* **Exercise details**:
Each line from the one that contains "Ni 3.459 0 14.679" through the end of the entries should be repeated exactly, with nothing added.
------------------------------
Relaxed surfaces of Ni4SnGe (Pmn21)

Miller indices refer to the conventional cell with roughly a = 3.9 Å, b = 5.3 Å, c = 7.4 Å. A slab's termination, or an adsorbate's site, needn't be the most stable one. Unless it was free, the lattice is the bulk crystal's, which may come from another functional.

A (010) slab (8 Ge, 32 Ni and 8 Sn atoms), relaxed in r2SCAN with the first 25 atoms held:
48
Lattice="7.408 0 0 0 7.7747 0 0 0 24.8149" pbc="T T F"
Ni 5.255 0 6.393
Sn 2.807 0 6.605
Sn 6.523 2.107 6.682
Sn 3.195 3.887 6.737
Sn 6.523 5.667 6.682
Ni 0.701 3.887 7.027
Ni 0.375 0 7.066
Ni 4.238 1.851 7.732
Ni 4.238 5.924 7.732
Ni 1.77 1.929 8.167
Ni 1.77 5.845 8.167
Ni 5.846 3.887 8.621
Ni 5.838 0 8.72
Ge 0.887 0 9.296
Ge 0.887 3.887 9.296
Ni 3.315 0 9.403
Ni 3.315 3.887 9.403
Ni 7.019 1.944 9.882
Ni 7.019 5.831 9.882
Ge 4.591 1.944 9.989
Ge 4.591 5.831 9.989
Ni 2.111 1.944 10.635
Ni 2.111 5.831 10.635
Ni 5.399 0 11.157
Ni 5.399 3.887 11.157
Ni 0.631 0 11.535
Ni 0.583 3.887 11.559
Sn 3.069 0 12.118
Sn 3.007 3.887 12.223
Sn 6.731 1.901 12.46
Sn 6.731 5.874 12.46
Ni 4.314 1.924 13.188
Ni 4.314 5.851 13.188
Ni 1.7 1.821 13.279
Ni 1.7 5.953 13.279
Ni 5.822 3.887 13.738
Ni 5.853 0 14.134
Ni 3.459 0 14.679
Ni 3.526 3.887 14.732
Ge 1.04 0 15.029
Ni 7.148 1.977 14.994
Ni 7.148 5.797 14.994
Ge 4.746 1.906 15.512
Ge 0.992 3.887 15.548
Ge 4.746 5.869 15.512
Ni 2.333 1.966 15.574
Ni 2.333 5.808 15.574
Ni 5.924 3.887 16.054

A (010) slab with H added as an adsorbate (8 Ge, 1 H, 32 Ni and 8 Sn atoms), relaxed in r2SCAN with the first 25 atoms held:
49
Lattice="7.408 0 0 0 7.7747 0 0 0 24.8149" pbc="T T F"
Ni 5.876 3.887 6.296
Ni 2.294 1.954 6.738
Ni 2.294 5.821 6.738
Ge 0.956 3.887 6.784
Ge 4.696 1.931 6.966
Ge 4.696 5.843 6.966
Ge 1.012 0 7.317
Ni 7.12 1.973 7.334
Ni 7.12 5.802 7.334
Ni 3.429 0 7.712
Ni 3.397 3.887 7.701
Ni 5.821 0 8.284
Ni 5.738 3.887 8.584
Ni 1.688 1.869 9.038
Ni 1.688 5.906 9.038
Ni 4.284 1.944 9.343
Ni 4.284 5.831 9.343
Sn 6.716 1.944 9.858
Sn 6.716 5.831 9.858
Sn 3.012 0 10.22
Sn 3.012 3.887 10.22
Ni 0.58 0 10.734
Ni 0.58 3.887 10.734
Ni 5.399 0 11.157
Ni 5.399 3.887 11.157
Ni 2.133 1.957 11.666
Ni 2.106 5.816 11.729
Ge 4.595 1.942 12.424
Ni 6.994 1.95 12.386
Ge 4.59 5.831 12.383
Ni 6.983 5.826 12.422
Ge 0.829 0.01 13.033
Ge 0.85 3.879 13.014
Ni 3.312 3.888 13.014
Ni 3.253 7.769 13
Ni 5.795 0.023 13.592
Ni 5.827 3.873 13.704
Ni 1.824 1.943 14.078
Ni 1.651 5.83 14.194
Ni 4.208 5.909 14.628
Ni 4.247 1.894 14.667
Ni 0.27 0.397 15.295
Ni 0.527 3.69 15.309
H 0.861 2.021 15.395
Sn 6.655 5.813 15.417
Sn 3.07 3.931 15.652
Sn 2.756 7.746 15.705
Ni 5.231 0.038 15.927
Sn 6.105 2.338 16.289

A (010) slab with H added as an adsorbate (8 Ge, 1 H, 32 Ni and 8 Sn atoms), relaxed in r2SCAN with the first 25 atoms held:
49
Lattice="7.408 0 0 0 7.7747 0 0 0 24.8149" pbc="T T F"
Ni 5.876 3.887 6.296
Ni 2.294 1.954 6.738
Ni 2.294 5.821 6.738
Ge 0.956 3.887 6.784
Ge 4.696 1.931 6.966
Ge 4.696 5.843 6.966
Ge 1.012 0 7.317
Ni 7.12 1.973 7.334
Ni 7.12 5.802 7.334
Ni 3.429 0 7.712
Ni 3.397 3.887 7.701
Ni 5.821 0 8.284
Ni 5.738 3.887 8.584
------------------------------
* **Reply to the task**:
Ni 3.459 0 14.679
Ni 3.526 3.887 14.732
Ge 1.04 0 15.029
Ni 7.148 1.977 14.994
Ni 7.148 5.797 14.994
Ge 4.746 1.906 15.512
Ge 0.992 3.887 15.548
Ge 4.746 5.869 15.512
Ni 2.333 1.966 15.574
Ni 2.333 5.808 15.574
Ni 5.924 3.887 16.054

A (010) slab with H added as an adsorbate (8 Ge, 1 H, 32 Ni and 8 Sn atoms), relaxed in r2SCAN with the first 25 atoms held:
49
Lattice="7.408 0 0 0 7.7747 0 0 0 24.8149" pbc="T T F"
Ni 5.876 3.887 6.296
Ni 2.294 1.954 6.738
Ni 2.294 5.821 6.738
Ge 0.956 3.887 6.784
Ge 4.696 1.931 6.966
Ge 4.696 5.843 6.966
Ge 1.012 0 7.317
Ni 7.12 1.973 7.334
Ni 7.12 5.802 7.334
Ni 3.429 0 7.712
Ni 3.397 3.887 7.701
Ni 5.821 0 8.284
Ni 5.738 3.887 8.584
Ni 1.688 1.869 9.038
Ni 1.688 5.906 9.038
Ni 4.284 1.944 9.343
Ni 4.284 5.831 9.343
Sn 6.716 1.944 9.858
Sn 6.716 5.831 9.858
Sn 3.012 0 10.22
Sn 3.012 3.887 10.22
Ni 0.58 0 10.734
Ni 0.58 3.887 10.734
Ni 5.399 0 11.157
Ni 5.399 3.887 11.157
Ni 2.133 1.957 11.666
Ni 2.106 5.816 11.729
Ge 4.595 1.942 12.424
Ni 6.994 1.95 12.386
Ge 4.59 5.831 12.383
Ni 6.983 5.826 12.422
Ge 0.829 0.01 13.033
Ge 0.85 3.879 13.014
Ni 3.312 3.888 13.014
Ni 3.253 7.769 13
Ni 5.795 0.023 13.592
Ni 5.827 3.873 13.704
Ni 1.824 1.943 14.078
Ni 1.651 5.83 14.194
Ni 4.208 5.909 14.628
Ni 4.247 1.894 14.667
Ni 0.27 0.397 15.295
Ni 0.527 3.69 15.309
H 0.861 2.021 15.395
Sn 6.655 5.813 15.417
Sn 3.07 3.931 15.652
Sn 2.756 7.746 15.705
Ni 5.231 0.038 15.927
Sn 6.105 2.338 16.289

A (010) slab with H added as an adsorbate (8 Ge, 1 H, 32 Ni and 8 Sn atoms), relaxed in r2SCAN with the first 25 atoms held:
49
Lattice="7.408 0 0 0 7.7747 0 0 0 24.8149" pbc="T T F"
Ni 5.876 3.887 6.296
Ni 2.294 1.954 6.738
Ni 2.294 5.821 6.738
Ge 0.956 3.887 6.784
Ge 4.696 1.931 6.966
Ge 4.696 5.843 6.966
Ge 1.012 0 7.317
Ni 7.12 1.973 7.334
Ni 7.12 5.802 7.334
Ni 3.429 0 7.712
Ni 3.397 3.887 7.701
Ni 5.821 0 8.284
Ni 5.738 3.887 8.584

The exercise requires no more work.